◆ **WORK REQUEST**
Your answer should consist of every line from the records that holds the string "nitride".

--- DATA LISTING Enclosed Below ---

Calculated properties

r²SCAN run on face-centered cubic protactinium, substitutional Ta dopant, 1 in 27 finished: substitutional energy = 1.0 eV
GGA-PBEsol run on In2Bi (11-20) surface (P-6m2), 8.1 Å film finished: D(E) averaged from about 0.2 eV below to about 0.2 eV above E_F = 0.527 states/eV per atom
r²SCAN run on Ta3NbO10 (Pm), neutral O vacancy (site 7 of 10), 28-atom cell, from the pure elements finished: formation enthalpy = 6.1 eV
HSE run on TaNbO5 (P2/m) finished: theoretical energy gap = 3.2 eV
GGA-PBEsol run on cubic GeTe (Fm-3m) finished: lattice parameter a = 5.892 Å, mass per unit volume = 6.504 g cm⁻³, nearest-neighbor distance averaged over all atoms = 2.946 Å, minimum nearest-neighbour distance = 2.946 Å; vs observed: a = 5.996 Å (rock salt), density = 6.19 g/cm³ (β, cubic)
GGA-PBE run on rock salt titanium nitride, neutral H interstitial, 32-atom cell finished: D(E) averaged from about 0.4 eV below to about 0.4 eV above E_F = 0.409 states/eV per atom
GGA-PBE run on Na4Li2MnCl8 (I4/mmm), Se substituting for Cl (next to 2 Li and 4 Na), 1 in 16 (remark: doubtful: the moment doesn't fit the electron count, so bands are partly filled on this k-mesh) finished: total magnetic moment per cell = 10.31 Bohr magnetons, maximum site-projected spin moment = 4.226 Bohr magnetons
r²SCAN run on Al3P2As (010) surface (Imm2), 11.8 Å film finished: VBM depth below vacuum = 5.7 eV
MACE-MPA-0 (machine-learned potential) run on BaHfAl4 (R3m), neutral Al-on-Hf antisite defect, under +1% of biaxial strain in the (111) plane, 24-atom cell, from the pure elements finished: formation enthalpy = 0.5 eV
PET-OMat-S (machine-learned potential) run on InGaTe5 (100) surface (I-4), 7.9 Å film finished: surface energy σ = 0.1 J m⁻²
GGA-PBEsol run on CSi3 (11-20) surface (R3m), 8.3 Å film finished: nearest-neighbor distance averaged over all atoms = 1.999 Å, geometric slab thickness excluding atomic radii = 8.018 Å, minimum nearest-neighbour distance = 1.828 Å
GGA-PBEsol run on strontium nitride chloride (Sr2NCl) (R-3m), neutral Sr vacancy, under +1% of biaxial strain in the (0001) plane, 28-atom cell, from the pure elements finished: formation enthalpy = 4.4 eV
r²SCAN run on YTiSi (P4/nmm) finished: net magnetic moment μ = 0.2 μB per atom
HSE run on sphalerite-type cadmium selenide (110) surface, 8.7 Å film finished: VBM depth below vacuum = 6.3 eV; vs observed: CdSe (phase not stated): ionisation energy = 6.62 eV (single crystal, (110) face, 1x1 surface)
MACE-MPA-0 (machine-learned potential) run on TaSiC2 (P3m1), P atom occupying a C lattice site (site 1 of 6), 1 in 24 finished: substitutional energy = 0.7 eV
LDA run on Ga4Te2SeS (P3m1), neutral Ga vacancy (site 4 of 4), 32-atom cell (remark: doubtful) finished: total magnetic moment per cell = 0.014 Bohr magnetons, maximum site-projected spin moment = 0.003 Bohr magnetons
PET-MAD-S 1.6 (machine-learned potential) run on La2SSe2 (P-6m2) finished: Voigt–Reuss–Hill shear modulus = 10.01 GPa, Young's modulus (Voigt–Reuss–Hill average) = 28.02 GPa, c11 = 68.00 GPa, c12 = 61.28 GPa, c13 = 13.49 GPa, c33 = 106.1 GPa
WC run on VB, (110) film, about 8 Å thick finished: E_vac − E_F = 4.4 eV
HSE03 run on platinum disulfide (PtS2) (P-3m1), 2D slab, 4 layers finished: theoretical direct gap E_g,dir = 1.462 eV
B3LYP run on PbMg5Te2Se4 (Cm) finished: theoretical energy gap = 3.0 eV
PET-MAD-S 1.6 (machine-learned potential) run on C15 MgZn2 (Fd-3m), Hf atom occupying a Mg lattice site, 1 in 8 finished: substitutional energy = -0.3 eV
GGA-PBE run on Sc2AgTiN4 (P-6m2) finished: D(E) averaged from about 0.4 eV below to about 0.4 eV above E_F = 0.209 states/eV per atom
revTPSS run on Hf4C2N (F222) finished: theoretical energy gap = 0.0 eV
GGA-PBEsol run on Pt2Si3C3Sn2 (P3m1), B atom occupying a C lattice site (next to 1 Si), 1 in 12 finished: lattice parameter a = 3.192 Å, c lattice constant = 16.71 Å, mean separation between the doped site and its nearest neighbour (NN) = 1.949 Å, volume change per atom = 0.311 %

First-principles data

With DD-RSH-CAM, we obtain for Pt on Ga's site in beta-Ga2O3 (C2/m) (on the 4i site with 6 O neighbours at a mean 2.00 Å) (remark: spin-orbit coupling matters here, and is left out; less sure for a partly filled d or f shell; a lower state may be missing; the carriers may be the host's own; a charge may not be stable; the host's gap may be too wide) a triple donor level (3+/2+) above Ev of 0.56 eV, a triple donor level (3+/2+) below Ec of 5.19 eV, a double donor level (2+/+) above Ev of 0.98 eV and a double donor level (2+/+) below Ec of 4.76 eV.

Calculations on interstitial Fe in amorphous SiO₂ (average of the lowest-energy sites of the cells) with r²SCAN (remark: not checked against measurements; a learned potential made the glass; inside a band) yield a triple donor level (3+/2+) above Ev of -0.96 eV.

Calculations on the point defect V_{O} in cubic In₂O₃ (ground-state structure at each charge state q) with r²SCAN (remark: one charge would lose its carrier to a band; not checked against measurements) yield a double donor level (2+/+) above Ev of 1.69 eV, a pressure coefficient of the (+2/+1) transition level relative to the valence band maximum of 2 meV/GPa and a pressure derivative of the (+2/+1) level depth below the conduction-band minimum of 32 meV/GPa.

Calculations on interstitial Co in amorphous Si₃N₄ (average of the lowest-energy sites of the cells) with PBEsol on r2SCAN geometries (remark: not checked against measurements; a learned potential made the glass; the guest binds to a flaw of the glass in some cells; this method may prefer other sites) yield a donor level (+/0) above Ev of 1.16 eV and an acceptor level (0/-) above Ev of 1.86 eV.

--- End of Enclosed DATA LISTING ---

◆ **RESPONSE BELOW**
GGA-PBE run on rock salt titanium nitride, neutral H interstitial, 32-atom cell finished: D(E) averaged from about 0.4 eV below to about 0.4 eV above E_F = 0.409 states/eV per atom
GGA-PBEsol run on strontium nitride chloride (Sr2NCl) (R-3m), neutral Sr vacancy, under +1% of biaxial strain in the (0001) plane, 28-atom cell, from the pure elements finished: formation enthalpy = 4.4 eV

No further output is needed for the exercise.